#### Exercise description:
Find the line containing "VSe₂ contact to" in the records below. Copy exactly that line and each one after it, ending at the line containing "TaS₂ contact to", and nothing more.
'''
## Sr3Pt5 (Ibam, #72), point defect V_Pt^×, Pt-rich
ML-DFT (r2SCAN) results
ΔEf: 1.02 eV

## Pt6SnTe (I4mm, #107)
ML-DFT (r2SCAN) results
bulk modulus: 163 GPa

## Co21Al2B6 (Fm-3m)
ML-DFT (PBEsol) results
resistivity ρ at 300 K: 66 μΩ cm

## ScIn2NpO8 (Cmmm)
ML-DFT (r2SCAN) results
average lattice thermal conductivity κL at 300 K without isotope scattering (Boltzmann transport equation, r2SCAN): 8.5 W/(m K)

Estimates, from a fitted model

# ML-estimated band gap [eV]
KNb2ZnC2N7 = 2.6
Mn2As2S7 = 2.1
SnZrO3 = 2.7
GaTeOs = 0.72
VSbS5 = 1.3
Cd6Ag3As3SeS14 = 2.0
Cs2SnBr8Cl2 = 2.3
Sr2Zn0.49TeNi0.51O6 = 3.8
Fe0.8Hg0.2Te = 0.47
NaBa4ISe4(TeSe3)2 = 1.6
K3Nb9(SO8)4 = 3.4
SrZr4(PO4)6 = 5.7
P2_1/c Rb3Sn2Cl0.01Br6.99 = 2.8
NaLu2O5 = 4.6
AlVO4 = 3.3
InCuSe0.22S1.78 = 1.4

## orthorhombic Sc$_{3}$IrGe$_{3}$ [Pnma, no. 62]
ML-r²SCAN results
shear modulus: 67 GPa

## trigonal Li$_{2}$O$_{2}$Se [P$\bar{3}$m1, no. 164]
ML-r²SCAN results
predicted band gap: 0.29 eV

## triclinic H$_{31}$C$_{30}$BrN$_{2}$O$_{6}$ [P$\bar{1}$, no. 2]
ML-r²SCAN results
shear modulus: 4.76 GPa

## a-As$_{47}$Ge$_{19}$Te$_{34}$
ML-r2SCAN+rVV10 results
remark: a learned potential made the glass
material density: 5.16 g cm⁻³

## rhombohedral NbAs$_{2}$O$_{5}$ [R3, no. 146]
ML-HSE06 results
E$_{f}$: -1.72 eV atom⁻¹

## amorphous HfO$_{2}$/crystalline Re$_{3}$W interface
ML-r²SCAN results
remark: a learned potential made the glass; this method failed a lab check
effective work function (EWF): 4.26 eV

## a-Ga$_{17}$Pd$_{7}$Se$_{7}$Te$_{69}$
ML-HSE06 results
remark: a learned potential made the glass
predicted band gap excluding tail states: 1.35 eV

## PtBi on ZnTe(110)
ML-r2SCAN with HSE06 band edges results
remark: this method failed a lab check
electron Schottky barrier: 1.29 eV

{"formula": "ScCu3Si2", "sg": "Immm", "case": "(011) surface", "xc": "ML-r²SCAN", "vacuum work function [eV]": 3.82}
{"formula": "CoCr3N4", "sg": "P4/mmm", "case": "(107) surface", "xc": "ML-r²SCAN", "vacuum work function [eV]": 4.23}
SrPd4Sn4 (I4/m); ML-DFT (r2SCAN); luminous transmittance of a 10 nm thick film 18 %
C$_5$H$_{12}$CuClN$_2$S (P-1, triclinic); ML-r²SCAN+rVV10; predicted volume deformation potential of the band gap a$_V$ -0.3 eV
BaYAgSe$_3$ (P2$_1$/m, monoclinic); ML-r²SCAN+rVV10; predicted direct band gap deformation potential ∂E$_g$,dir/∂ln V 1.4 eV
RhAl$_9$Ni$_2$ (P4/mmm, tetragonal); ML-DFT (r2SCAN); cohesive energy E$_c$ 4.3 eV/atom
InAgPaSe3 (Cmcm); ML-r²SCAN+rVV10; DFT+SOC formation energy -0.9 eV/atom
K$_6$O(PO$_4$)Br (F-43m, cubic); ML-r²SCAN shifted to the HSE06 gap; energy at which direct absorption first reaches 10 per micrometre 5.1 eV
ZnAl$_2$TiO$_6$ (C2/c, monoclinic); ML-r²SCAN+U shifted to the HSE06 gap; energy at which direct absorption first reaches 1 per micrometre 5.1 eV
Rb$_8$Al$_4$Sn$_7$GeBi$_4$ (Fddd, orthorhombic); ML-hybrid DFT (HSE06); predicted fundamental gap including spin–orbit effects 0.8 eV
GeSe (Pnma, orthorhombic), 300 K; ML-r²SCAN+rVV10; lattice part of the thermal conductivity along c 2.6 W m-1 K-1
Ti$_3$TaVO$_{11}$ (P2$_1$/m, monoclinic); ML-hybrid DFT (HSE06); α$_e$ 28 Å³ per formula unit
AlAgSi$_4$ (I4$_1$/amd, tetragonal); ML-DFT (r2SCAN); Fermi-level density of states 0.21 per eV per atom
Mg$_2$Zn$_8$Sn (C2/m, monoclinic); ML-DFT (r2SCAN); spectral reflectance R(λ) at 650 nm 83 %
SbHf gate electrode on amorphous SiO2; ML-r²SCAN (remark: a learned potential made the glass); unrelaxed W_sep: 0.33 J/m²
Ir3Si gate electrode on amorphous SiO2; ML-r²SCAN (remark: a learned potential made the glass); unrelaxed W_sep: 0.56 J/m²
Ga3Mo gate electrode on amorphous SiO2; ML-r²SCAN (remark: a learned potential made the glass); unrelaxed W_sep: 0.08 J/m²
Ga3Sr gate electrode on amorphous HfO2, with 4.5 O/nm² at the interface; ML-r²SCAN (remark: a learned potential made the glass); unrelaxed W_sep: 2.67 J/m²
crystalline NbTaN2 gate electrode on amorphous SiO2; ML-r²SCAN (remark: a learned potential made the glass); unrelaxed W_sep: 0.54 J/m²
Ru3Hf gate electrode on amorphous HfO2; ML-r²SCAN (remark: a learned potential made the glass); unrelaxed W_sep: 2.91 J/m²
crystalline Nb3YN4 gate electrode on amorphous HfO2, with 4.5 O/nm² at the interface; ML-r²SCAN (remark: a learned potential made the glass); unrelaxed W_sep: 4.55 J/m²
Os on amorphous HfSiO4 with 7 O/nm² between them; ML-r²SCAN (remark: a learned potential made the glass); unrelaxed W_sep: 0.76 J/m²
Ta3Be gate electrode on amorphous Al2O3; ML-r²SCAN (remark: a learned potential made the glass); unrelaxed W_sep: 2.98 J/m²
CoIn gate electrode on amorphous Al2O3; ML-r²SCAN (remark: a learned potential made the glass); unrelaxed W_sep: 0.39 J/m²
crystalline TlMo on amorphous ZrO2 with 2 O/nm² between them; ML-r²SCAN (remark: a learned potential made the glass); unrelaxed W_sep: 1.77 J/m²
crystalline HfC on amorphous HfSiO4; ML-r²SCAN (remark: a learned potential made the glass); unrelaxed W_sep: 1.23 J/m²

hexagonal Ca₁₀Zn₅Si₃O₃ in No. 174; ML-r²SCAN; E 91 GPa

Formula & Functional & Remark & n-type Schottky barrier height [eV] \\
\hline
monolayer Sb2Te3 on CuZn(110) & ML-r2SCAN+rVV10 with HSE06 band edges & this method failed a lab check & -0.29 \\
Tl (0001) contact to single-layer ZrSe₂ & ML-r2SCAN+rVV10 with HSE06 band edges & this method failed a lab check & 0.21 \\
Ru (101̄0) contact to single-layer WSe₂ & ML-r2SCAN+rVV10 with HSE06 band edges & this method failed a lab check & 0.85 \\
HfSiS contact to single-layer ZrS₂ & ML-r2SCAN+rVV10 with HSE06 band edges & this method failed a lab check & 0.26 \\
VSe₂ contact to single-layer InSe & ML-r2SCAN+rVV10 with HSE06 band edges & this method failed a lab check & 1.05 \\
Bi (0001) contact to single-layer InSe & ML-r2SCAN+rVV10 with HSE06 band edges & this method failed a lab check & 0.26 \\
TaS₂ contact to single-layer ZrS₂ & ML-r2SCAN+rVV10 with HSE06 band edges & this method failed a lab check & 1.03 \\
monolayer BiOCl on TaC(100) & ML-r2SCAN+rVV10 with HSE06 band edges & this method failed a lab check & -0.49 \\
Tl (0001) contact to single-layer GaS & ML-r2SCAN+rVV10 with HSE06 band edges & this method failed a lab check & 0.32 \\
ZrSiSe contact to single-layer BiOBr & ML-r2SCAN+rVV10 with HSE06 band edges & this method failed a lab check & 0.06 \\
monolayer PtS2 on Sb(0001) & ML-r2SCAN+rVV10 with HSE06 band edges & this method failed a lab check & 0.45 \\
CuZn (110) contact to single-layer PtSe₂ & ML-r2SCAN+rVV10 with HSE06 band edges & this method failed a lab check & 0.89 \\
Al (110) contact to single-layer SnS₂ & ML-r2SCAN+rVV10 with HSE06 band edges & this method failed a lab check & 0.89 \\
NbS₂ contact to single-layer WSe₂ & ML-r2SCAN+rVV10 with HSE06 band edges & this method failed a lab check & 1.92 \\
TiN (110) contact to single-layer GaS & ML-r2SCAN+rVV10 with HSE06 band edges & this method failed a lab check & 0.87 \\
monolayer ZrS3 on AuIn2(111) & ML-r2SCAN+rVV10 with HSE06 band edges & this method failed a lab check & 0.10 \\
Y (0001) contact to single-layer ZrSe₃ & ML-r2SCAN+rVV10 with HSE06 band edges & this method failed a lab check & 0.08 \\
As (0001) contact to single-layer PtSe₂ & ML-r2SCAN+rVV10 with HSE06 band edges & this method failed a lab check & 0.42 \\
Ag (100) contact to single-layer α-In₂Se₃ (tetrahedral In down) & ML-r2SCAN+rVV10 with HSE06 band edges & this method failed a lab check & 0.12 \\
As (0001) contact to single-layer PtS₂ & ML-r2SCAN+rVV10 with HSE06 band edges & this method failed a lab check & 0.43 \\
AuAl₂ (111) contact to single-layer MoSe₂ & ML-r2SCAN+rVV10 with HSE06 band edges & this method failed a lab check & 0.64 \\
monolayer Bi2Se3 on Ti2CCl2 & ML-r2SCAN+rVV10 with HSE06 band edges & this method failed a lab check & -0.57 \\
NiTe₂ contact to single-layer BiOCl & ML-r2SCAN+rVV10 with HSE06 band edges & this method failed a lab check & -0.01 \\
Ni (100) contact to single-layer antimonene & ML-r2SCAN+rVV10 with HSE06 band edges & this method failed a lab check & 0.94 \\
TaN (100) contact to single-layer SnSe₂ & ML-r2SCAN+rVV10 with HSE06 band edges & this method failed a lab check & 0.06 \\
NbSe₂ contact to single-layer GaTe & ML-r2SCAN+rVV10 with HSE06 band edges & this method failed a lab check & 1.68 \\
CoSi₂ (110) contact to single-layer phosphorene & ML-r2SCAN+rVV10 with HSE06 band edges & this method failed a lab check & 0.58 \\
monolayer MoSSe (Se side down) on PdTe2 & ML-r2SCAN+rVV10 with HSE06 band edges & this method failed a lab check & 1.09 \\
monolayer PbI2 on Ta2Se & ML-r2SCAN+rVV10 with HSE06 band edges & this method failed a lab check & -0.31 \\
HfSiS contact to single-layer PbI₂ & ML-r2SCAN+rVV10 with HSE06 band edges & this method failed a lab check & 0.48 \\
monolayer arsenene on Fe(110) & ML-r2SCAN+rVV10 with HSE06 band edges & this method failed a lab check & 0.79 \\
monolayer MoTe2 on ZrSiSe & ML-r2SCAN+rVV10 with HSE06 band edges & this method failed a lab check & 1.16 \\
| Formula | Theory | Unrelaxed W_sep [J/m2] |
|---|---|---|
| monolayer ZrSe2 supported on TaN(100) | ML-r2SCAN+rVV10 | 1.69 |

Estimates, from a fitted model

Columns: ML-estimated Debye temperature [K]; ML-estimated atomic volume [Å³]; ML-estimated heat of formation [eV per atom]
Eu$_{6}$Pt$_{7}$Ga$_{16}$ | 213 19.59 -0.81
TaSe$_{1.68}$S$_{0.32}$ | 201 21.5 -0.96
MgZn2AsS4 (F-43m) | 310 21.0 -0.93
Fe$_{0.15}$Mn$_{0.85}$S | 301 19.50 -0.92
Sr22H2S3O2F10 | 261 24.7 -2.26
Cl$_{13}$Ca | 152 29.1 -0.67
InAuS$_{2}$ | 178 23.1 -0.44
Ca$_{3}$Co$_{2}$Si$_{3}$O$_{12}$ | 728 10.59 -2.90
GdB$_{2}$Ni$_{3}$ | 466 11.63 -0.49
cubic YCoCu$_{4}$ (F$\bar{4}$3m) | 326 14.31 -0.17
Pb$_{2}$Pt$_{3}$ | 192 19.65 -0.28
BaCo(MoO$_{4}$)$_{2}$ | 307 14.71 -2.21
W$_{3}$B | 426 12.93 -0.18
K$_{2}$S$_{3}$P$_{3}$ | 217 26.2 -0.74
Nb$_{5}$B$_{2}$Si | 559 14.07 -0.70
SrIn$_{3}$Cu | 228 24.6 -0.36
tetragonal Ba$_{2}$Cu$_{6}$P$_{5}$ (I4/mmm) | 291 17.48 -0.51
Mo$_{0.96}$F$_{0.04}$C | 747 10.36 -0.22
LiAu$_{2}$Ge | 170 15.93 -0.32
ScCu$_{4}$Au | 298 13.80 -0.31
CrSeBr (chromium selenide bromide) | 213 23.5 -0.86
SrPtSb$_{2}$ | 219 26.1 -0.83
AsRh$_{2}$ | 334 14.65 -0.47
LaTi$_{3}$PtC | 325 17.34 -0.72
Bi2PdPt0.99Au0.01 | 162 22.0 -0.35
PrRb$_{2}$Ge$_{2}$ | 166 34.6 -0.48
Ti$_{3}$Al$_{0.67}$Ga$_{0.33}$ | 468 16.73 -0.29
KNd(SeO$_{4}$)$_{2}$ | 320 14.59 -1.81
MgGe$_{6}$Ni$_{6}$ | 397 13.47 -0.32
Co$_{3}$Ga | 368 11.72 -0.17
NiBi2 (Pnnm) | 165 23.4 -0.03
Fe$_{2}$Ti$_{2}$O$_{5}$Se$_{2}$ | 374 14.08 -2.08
'''
#### Exercise output:
VSe₂ contact to single-layer InSe & ML-r2SCAN+rVV10 with HSE06 band edges & this method failed a lab check & 1.05 \\
Bi (0001) contact to single-layer InSe & ML-r2SCAN+rVV10 with HSE06 band edges & this method failed a lab check & 0.26 \\
TaS₂ contact to single-layer ZrS₂ & ML-r2SCAN+rVV10 with HSE06 band edges & this method failed a lab check & 1.03 \\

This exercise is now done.